## HOW TO COMPLETE THIS TASK
Could you set down exactly the lines in the records below between the line holding "Computed values" and the line holding "When BSF (P21/m)", inclusive?

##### INPUT RECORDS

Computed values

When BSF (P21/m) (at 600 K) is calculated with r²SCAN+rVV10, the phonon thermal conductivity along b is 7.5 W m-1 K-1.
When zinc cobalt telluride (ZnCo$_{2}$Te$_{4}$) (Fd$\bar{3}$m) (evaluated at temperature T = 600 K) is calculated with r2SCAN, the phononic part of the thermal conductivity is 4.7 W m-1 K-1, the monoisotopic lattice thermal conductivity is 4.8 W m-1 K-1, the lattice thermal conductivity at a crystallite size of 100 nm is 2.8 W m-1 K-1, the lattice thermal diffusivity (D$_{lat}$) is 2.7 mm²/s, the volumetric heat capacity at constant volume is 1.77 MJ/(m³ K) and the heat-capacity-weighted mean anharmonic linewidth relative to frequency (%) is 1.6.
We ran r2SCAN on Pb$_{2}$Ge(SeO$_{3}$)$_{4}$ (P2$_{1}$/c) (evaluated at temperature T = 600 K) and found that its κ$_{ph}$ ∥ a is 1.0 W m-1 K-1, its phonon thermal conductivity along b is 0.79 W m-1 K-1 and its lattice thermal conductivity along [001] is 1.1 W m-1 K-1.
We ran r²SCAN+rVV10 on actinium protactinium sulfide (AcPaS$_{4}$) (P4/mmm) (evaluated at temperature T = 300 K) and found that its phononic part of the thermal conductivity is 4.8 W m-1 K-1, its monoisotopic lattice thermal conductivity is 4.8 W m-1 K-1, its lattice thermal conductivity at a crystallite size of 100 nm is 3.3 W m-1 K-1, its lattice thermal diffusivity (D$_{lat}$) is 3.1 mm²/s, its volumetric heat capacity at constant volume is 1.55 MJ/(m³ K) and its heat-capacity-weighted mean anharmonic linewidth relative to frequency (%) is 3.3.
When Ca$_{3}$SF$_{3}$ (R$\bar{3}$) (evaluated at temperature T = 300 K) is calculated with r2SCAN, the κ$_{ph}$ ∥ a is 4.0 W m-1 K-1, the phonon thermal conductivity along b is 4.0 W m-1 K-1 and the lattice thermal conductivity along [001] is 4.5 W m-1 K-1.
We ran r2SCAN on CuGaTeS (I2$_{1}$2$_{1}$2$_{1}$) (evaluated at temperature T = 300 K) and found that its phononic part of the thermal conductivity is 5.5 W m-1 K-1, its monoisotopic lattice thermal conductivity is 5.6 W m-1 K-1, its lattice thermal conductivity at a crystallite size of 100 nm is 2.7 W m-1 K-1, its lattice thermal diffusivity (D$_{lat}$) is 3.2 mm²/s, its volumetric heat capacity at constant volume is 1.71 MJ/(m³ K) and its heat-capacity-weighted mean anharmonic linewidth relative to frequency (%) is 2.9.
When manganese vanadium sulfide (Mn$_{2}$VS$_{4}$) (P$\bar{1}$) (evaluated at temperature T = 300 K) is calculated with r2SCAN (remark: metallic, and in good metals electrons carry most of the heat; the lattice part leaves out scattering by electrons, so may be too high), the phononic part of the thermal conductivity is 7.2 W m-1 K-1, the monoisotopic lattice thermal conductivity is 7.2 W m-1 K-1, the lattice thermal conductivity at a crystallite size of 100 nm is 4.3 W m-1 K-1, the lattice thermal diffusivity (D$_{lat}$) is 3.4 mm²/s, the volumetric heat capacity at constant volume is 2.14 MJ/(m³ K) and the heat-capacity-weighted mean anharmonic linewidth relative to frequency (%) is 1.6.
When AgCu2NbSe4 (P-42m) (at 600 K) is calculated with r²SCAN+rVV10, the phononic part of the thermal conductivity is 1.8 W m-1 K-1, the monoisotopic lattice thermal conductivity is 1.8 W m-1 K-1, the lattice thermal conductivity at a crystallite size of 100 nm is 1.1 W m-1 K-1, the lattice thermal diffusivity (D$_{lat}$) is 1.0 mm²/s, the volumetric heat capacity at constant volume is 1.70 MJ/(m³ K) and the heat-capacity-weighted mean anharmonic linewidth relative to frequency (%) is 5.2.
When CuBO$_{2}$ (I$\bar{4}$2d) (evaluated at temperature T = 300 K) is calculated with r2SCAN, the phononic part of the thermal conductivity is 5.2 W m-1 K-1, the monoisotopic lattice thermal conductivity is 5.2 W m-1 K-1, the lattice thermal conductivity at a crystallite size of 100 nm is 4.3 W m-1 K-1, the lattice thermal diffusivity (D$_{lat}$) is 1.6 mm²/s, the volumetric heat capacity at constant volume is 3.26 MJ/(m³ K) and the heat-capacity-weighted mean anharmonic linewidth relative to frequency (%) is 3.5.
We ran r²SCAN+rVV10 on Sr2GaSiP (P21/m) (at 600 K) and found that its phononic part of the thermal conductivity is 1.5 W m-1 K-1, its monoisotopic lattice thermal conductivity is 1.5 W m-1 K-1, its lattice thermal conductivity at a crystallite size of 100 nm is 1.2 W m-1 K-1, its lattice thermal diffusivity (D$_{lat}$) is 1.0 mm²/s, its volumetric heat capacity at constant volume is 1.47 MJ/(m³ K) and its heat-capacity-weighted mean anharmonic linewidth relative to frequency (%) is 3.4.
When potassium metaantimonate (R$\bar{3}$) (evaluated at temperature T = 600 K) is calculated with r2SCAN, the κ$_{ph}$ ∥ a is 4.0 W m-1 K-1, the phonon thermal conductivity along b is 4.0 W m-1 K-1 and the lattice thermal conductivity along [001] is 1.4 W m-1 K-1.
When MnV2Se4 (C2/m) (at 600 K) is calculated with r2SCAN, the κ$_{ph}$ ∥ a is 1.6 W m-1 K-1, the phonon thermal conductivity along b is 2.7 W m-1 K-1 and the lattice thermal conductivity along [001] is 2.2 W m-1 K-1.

##########
##### INPUT RECORDS

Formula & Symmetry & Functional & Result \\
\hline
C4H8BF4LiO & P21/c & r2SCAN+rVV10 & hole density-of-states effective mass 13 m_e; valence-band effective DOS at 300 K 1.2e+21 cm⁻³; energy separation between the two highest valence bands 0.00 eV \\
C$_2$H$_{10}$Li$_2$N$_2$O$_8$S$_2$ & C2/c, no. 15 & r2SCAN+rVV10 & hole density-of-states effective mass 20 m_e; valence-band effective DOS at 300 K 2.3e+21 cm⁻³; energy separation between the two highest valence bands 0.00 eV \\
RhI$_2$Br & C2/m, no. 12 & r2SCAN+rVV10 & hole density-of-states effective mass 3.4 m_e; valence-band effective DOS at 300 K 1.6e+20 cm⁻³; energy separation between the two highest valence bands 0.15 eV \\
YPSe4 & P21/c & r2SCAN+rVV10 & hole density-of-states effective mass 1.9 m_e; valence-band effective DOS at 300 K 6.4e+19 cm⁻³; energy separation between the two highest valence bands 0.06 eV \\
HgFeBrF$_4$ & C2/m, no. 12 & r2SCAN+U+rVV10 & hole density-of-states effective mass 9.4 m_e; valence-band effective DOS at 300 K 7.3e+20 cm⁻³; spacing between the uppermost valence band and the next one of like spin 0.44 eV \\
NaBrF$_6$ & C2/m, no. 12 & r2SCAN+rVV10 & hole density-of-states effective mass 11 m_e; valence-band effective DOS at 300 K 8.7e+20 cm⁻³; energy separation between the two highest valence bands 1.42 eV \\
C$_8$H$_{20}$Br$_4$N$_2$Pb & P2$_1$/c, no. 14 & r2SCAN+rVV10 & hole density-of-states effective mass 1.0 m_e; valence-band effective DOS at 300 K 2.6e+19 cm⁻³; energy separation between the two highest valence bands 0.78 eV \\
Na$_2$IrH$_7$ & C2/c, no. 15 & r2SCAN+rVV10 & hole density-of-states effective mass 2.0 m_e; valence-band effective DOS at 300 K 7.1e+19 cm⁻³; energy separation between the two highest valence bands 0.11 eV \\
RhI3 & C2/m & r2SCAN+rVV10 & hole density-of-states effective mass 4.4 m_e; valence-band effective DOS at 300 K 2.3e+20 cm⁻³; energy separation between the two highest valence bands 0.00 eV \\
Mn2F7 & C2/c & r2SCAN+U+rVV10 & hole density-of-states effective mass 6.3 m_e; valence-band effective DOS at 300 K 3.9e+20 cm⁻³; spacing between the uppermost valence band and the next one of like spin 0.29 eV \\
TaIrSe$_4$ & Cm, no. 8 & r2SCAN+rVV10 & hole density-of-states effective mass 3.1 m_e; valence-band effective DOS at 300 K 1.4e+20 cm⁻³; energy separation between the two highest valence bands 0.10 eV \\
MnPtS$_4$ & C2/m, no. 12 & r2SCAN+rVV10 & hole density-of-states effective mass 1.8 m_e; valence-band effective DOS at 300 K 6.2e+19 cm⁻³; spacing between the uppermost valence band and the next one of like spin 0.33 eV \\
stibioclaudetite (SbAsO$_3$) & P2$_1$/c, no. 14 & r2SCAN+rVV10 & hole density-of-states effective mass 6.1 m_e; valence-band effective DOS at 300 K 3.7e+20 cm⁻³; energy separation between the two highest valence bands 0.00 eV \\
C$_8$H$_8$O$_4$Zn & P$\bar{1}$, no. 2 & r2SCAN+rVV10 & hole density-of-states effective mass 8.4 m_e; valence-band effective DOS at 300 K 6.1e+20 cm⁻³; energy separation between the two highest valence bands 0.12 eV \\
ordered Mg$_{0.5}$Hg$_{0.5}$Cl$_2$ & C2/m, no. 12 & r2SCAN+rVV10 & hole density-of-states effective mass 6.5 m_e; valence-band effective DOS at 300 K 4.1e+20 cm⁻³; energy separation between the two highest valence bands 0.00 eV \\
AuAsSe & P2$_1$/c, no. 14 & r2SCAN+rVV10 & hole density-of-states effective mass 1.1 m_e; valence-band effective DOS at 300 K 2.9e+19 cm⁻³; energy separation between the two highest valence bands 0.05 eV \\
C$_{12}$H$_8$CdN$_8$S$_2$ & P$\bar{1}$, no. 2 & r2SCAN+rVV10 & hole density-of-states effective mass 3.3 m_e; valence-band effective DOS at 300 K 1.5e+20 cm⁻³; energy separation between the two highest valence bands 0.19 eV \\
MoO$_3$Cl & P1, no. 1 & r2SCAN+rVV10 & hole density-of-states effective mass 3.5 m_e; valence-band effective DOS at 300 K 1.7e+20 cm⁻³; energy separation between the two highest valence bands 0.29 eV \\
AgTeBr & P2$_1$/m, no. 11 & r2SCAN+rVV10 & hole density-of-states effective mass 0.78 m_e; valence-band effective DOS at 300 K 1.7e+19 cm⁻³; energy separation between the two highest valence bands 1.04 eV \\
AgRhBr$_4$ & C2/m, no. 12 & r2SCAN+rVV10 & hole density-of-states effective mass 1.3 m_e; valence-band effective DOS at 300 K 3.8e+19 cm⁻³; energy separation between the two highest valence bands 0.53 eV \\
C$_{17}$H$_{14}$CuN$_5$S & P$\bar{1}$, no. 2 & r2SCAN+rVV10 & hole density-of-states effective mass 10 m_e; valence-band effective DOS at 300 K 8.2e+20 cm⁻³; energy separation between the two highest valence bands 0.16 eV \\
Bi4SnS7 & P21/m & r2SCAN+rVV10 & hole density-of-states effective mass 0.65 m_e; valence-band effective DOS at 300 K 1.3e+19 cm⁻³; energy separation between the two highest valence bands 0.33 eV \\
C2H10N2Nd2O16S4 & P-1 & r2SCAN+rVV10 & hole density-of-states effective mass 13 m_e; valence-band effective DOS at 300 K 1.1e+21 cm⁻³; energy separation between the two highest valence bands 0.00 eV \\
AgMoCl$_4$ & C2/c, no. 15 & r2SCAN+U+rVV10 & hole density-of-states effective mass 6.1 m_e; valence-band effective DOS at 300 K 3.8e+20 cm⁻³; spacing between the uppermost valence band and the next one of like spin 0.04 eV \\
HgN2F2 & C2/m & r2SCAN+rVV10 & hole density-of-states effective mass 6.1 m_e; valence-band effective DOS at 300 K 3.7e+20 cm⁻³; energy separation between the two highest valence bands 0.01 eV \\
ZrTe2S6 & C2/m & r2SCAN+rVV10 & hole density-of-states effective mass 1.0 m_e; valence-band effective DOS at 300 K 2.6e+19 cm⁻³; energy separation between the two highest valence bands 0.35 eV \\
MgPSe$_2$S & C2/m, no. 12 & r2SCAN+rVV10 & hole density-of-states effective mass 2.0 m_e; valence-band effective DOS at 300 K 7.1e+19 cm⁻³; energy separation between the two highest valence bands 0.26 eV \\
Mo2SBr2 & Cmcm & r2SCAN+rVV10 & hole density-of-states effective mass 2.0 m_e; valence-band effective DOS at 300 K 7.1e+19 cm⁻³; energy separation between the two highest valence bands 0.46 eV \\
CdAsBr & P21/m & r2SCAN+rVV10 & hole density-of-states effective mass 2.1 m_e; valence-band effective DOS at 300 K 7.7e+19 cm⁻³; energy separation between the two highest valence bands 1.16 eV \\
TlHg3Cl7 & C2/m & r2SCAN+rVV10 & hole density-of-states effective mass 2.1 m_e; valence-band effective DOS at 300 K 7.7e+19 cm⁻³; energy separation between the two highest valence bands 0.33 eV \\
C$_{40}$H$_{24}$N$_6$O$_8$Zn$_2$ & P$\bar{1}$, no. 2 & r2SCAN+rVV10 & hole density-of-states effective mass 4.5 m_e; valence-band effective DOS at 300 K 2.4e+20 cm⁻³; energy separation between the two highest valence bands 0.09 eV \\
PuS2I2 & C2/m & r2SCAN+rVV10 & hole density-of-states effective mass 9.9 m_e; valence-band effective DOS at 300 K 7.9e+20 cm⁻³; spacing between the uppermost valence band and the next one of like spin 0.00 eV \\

##########

## ANSWER TO THIS PROBLEM
Computed values

When BSF (P21/m) (at 600 K) is calculated with r²SCAN+rVV10, the phonon thermal conductivity along b is 7.5 W m-1 K-1.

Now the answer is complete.